*Problem*.
Each line containing the string "hexagonal" should be copied out of the entries.

Records excerpted from a collection:
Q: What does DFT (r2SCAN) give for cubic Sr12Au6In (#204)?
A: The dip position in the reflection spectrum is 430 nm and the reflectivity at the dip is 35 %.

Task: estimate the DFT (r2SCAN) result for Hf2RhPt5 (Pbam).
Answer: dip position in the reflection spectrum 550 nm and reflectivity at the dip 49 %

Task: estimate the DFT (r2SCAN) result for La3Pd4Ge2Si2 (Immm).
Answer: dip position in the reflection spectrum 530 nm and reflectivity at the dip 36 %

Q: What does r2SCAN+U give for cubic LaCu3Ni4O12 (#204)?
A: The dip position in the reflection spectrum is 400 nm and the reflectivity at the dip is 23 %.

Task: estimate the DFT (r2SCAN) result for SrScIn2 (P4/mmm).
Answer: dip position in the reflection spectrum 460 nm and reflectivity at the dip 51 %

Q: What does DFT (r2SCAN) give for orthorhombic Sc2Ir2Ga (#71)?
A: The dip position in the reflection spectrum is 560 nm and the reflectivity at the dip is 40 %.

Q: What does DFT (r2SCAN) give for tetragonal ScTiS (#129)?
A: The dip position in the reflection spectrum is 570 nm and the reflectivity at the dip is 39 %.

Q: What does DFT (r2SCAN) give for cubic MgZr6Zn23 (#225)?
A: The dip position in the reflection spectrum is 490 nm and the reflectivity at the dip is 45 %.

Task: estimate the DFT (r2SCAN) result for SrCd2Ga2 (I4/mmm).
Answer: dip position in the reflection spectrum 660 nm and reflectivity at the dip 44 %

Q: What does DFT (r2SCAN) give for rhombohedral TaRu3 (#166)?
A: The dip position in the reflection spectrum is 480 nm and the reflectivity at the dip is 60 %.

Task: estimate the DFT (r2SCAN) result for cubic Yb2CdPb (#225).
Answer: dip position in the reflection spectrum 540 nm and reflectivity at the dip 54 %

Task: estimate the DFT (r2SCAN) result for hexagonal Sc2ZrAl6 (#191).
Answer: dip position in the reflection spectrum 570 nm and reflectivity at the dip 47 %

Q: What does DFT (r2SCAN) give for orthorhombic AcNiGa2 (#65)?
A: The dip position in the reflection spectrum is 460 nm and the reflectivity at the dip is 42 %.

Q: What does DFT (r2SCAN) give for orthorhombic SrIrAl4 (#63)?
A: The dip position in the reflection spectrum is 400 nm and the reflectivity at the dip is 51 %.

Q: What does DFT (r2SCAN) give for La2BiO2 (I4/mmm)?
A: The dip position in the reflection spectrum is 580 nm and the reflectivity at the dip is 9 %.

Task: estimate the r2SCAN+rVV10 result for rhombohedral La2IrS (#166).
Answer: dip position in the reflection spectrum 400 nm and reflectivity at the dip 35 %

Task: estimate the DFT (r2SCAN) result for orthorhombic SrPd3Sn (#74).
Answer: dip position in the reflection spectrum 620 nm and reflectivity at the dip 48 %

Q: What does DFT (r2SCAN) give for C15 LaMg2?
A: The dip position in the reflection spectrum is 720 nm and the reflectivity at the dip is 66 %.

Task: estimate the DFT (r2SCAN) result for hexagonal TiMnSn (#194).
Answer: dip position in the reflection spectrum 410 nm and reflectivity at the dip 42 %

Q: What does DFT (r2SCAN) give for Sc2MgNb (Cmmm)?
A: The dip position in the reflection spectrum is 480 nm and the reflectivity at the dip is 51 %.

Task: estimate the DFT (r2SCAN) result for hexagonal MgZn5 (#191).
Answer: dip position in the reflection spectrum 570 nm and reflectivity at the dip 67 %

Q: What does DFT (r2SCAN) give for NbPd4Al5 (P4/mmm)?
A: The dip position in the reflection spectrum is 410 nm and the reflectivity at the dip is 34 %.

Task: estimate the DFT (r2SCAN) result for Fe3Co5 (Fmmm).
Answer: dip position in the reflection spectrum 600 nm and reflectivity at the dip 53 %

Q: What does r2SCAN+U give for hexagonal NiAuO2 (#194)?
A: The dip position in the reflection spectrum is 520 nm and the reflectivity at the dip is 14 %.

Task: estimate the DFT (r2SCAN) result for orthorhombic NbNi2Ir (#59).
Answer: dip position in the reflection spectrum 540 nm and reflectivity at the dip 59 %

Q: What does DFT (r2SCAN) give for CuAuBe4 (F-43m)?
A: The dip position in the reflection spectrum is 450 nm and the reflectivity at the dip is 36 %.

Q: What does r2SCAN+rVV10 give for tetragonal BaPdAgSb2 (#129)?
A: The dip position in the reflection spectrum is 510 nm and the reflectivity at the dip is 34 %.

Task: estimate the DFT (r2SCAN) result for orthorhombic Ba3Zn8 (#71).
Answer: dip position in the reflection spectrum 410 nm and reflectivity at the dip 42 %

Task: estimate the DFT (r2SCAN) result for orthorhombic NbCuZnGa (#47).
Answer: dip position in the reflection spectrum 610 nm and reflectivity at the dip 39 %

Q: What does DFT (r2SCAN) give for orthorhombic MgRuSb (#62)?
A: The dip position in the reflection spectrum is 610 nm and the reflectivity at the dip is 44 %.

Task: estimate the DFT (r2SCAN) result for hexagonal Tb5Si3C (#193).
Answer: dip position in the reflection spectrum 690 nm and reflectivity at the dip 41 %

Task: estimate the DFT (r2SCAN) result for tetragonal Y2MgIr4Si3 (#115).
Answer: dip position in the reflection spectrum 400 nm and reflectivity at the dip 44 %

*Result for this exercise*.
Task: estimate the DFT (r2SCAN) result for hexagonal Sc2ZrAl6 (#191).
Task: estimate the DFT (r2SCAN) result for hexagonal TiMnSn (#194).
Task: estimate the DFT (r2SCAN) result for hexagonal MgZn5 (#191).
Q: What does r2SCAN+U give for hexagonal NiAuO2 (#194)?
Task: estimate the DFT (r2SCAN) result for hexagonal Tb5Si3C (#193).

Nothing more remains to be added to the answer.